### PROBLEM
Give the lines again, unchanged, starting with the line containing "CoB(110) grown on" and ending with the last line of the data below.

### SOURCE DATA
Crystal	Space group	System	Theory	Remark	Result
amorphous Co66Y31Si3	-	-	ML-r2SCAN	a learned potential made the glass; the modulus is about 15% above a fully relaxed glass's	Young modulus 78 GPa
amorphous Zr0.79Ga0.14Y0.07O1.895	-	-	ML-r2SCAN+rVV10	a learned potential made the glass	gravimetric density 5.46 g/cm^3
AuSn(0001) on a HfSiO4(100) substrate	-	-	ML-r2SCAN+rVV10 with HSE06 band edges	this method failed a lab check	electron Schottky barrier 2.60 eV
amorphous Ti0.89Hf0.11O2	-	-	ML-r2SCAN	a learned potential made the glass	static relative permittivity εr 30.4
CoB(110) grown on PrOBr(001)	-	-	ML-r2SCAN+rVV10	this method failed a lab check	work of separation (WoS) 0.44 J/m2
Zr	P63/mmc	dilute Mn solute	ML-r2SCAN	-	heat of solution with respect to the pure elemental solute 0.36 eV
monolayer MoSi2N4 on Ta(110)	-	-	ML-r2SCAN+rVV10 with HSE06 band edges	this method failed a lab check	electron Schottky barrier 0.61 eV
ZrMo2/Si(100), with Au segregated at the interface	-	-	ML-r2SCAN with HSE06 band edges	this method failed a lab check	electron Schottky barrier 0.37 eV
S2 W1	P63/mmc, no. 194	tungsten antisite on the sulfur site (W_S)	ML-r2SCAN+rVV10 with HSE06 band edges	further charges may be stable	trap level Et − Ev (0/1−) 1.14 eV
As3 Au1 Ce4	I4/mmm, no. 139	-	ML-r2SCAN+rVV10	-	B0 70 GPa
calcium ferrite-type SrIn2O4	-	native oxygen interstitial (O_i)	ML-r2SCAN with HSE06 band edges	further charges may be stable	trap level Et − Ev (0/1−) 2.79 eV
amorphous Te0.59Zr0.3Ge0.09Al0.02O1.99	-	-	ML-r2SCAN+rVV10	a learned potential made the glass	gravimetric density 5.19 g/cm^3
PdSb/3C-SiC(110)	-	-	ML-r2SCAN with HSE06 band edges	this method failed a lab check	electron Schottky barrier 0.62 eV
Y2Mg5NiSn8	I4/mcm	(112) surface	ML-r2SCAN	-	workfunction 3.90 eV
Al6 Li1 N12 Ta3	P63/mcm, no. 193	-	ML-r2SCAN	-	estimated band gap 0.00 eV
β-Al0.25In0.25Ga1.5O3/β-Al0.5Ga1.5O3 on β-Al1.25In0.25Ga0.5O3(001)	-	-	an ML model of a dielectric-dependent hybrid + SOC	this method failed a lab check	conduction band lineup (β-Al0.5Ga1.5O3 measured from β-Al0.25In0.25Ga1.5O3) 0.42 eV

### SOLUTION FOR THIS EXERCISE
CoB(110) grown on PrOBr(001)	-	-	ML-r2SCAN+rVV10	this method failed a lab check	work of separation (WoS) 0.44 J/m2
Zr	P63/mmc	dilute Mn solute	ML-r2SCAN	-	heat of solution with respect to the pure elemental solute 0.36 eV
monolayer MoSi2N4 on Ta(110)	-	-	ML-r2SCAN+rVV10 with HSE06 band edges	this method failed a lab check	electron Schottky barrier 0.61 eV
ZrMo2/Si(100), with Au segregated at the interface	-	-	ML-r2SCAN with HSE06 band edges	this method failed a lab check	electron Schottky barrier 0.37 eV
S2 W1	P63/mmc, no. 194	tungsten antisite on the sulfur site (W_S)	ML-r2SCAN+rVV10 with HSE06 band edges	further charges may be stable	trap level Et − Ev (0/1−) 1.14 eV
As3 Au1 Ce4	I4/mmm, no. 139	-	ML-r2SCAN+rVV10	-	B0 70 GPa
calcium ferrite-type SrIn2O4	-	native oxygen interstitial (O_i)	ML-r2SCAN with HSE06 band edges	further charges may be stable	trap level Et − Ev (0/1−) 2.79 eV
amorphous Te0.59Zr0.3Ge0.09Al0.02O1.99	-	-	ML-r2SCAN+rVV10	a learned potential made the glass	gravimetric density 5.19 g/cm^3
PdSb/3C-SiC(110)	-	-	ML-r2SCAN with HSE06 band edges	this method failed a lab check	electron Schottky barrier 0.62 eV
Y2Mg5NiSn8	I4/mcm	(112) surface	ML-r2SCAN	-	workfunction 3.90 eV
Al6 Li1 N12 Ta3	P63/mcm, no. 193	-	ML-r2SCAN	-	estimated band gap 0.00 eV
β-Al0.25In0.25Ga1.5O3/β-Al0.5Ga1.5O3 on β-Al1.25In0.25Ga0.5O3(001)	-	-	an ML model of a dielectric-dependent hybrid + SOC	this method failed a lab check	conduction band lineup (β-Al0.5Ga1.5O3 measured from β-Al0.25In0.25Ga1.5O3) 0.42 eV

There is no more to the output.